Your task is to copy every line of the entries that holds the word "BEEF".

[Collected data entries]
▬▬▬▬▬▬
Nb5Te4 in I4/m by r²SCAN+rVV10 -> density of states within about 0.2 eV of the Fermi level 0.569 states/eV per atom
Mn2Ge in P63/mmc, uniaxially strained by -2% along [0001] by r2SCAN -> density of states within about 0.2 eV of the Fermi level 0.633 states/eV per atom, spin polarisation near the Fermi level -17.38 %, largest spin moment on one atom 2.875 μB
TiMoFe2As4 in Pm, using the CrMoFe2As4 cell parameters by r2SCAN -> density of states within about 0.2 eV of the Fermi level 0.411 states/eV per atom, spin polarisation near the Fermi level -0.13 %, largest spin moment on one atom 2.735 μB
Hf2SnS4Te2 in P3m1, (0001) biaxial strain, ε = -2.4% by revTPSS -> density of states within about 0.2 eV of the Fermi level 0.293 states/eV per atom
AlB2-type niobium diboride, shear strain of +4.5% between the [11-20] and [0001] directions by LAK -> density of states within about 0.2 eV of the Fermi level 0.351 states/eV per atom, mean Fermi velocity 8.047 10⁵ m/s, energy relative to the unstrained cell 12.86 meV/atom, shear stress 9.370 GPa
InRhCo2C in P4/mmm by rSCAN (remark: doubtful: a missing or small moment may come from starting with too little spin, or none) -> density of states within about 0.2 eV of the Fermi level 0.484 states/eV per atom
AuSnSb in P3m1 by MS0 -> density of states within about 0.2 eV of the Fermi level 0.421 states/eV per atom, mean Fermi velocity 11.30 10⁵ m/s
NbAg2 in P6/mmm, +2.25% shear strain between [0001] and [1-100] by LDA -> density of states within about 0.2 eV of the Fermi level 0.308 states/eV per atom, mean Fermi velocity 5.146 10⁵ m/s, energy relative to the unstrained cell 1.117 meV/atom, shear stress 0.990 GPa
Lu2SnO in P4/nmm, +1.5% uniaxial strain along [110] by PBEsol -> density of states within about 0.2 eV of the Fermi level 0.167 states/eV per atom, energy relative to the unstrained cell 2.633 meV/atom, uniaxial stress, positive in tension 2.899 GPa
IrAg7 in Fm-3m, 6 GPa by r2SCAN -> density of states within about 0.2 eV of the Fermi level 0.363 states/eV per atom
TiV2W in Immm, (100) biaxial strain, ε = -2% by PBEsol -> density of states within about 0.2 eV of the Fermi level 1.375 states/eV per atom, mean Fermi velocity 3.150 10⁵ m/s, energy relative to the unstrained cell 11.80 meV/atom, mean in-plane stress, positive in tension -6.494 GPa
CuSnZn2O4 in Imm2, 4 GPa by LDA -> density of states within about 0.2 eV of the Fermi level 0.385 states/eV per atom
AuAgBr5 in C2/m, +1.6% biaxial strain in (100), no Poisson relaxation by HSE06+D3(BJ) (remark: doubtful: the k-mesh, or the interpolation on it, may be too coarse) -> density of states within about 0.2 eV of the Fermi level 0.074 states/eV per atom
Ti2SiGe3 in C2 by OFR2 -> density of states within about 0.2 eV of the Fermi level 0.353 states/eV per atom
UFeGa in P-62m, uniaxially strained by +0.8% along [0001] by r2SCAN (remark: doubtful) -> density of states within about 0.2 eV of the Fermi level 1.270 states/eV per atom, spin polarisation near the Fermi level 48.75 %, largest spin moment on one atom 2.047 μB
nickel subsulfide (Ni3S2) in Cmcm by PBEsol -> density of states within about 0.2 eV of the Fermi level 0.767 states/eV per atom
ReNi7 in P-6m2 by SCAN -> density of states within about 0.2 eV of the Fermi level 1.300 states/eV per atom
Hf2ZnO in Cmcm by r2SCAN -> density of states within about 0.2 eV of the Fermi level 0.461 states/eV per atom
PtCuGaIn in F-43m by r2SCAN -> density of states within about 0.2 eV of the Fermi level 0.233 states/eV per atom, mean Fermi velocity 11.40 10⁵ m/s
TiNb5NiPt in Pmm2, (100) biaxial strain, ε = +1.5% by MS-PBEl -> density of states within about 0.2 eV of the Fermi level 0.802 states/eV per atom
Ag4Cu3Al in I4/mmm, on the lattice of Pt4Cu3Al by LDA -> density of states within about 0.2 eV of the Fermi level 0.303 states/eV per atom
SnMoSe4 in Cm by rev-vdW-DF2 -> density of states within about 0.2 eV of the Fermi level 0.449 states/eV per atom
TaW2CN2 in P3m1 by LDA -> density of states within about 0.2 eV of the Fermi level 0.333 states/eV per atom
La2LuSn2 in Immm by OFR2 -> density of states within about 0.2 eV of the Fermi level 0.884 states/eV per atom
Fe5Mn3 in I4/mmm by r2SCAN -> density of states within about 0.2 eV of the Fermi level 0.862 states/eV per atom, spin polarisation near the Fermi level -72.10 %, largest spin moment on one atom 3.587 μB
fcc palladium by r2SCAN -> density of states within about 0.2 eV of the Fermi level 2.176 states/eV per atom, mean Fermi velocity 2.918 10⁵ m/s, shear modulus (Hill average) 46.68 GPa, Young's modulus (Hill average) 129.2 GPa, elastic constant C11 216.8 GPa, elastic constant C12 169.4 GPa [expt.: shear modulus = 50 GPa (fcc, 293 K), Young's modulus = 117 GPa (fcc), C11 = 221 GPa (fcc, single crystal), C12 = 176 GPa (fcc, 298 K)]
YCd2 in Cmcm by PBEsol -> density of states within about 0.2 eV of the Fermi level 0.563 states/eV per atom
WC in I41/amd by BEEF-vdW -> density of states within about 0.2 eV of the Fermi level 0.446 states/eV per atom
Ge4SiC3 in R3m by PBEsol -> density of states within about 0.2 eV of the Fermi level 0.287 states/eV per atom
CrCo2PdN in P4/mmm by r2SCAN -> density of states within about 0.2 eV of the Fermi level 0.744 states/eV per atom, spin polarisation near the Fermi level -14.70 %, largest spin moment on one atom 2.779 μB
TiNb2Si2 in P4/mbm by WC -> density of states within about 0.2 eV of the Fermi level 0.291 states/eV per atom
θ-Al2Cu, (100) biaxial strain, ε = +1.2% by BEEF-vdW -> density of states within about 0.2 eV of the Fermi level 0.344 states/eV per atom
▬▬▬▬▬▬
▶ **Task output**:
WC in I41/amd by BEEF-vdW -> density of states within about 0.2 eV of the Fermi level 0.446 states/eV per atom
θ-Al2Cu, (100) biaxial strain, ε = +1.2% by BEEF-vdW -> density of states within about 0.2 eV of the Fermi level 0.344 states/eV per atom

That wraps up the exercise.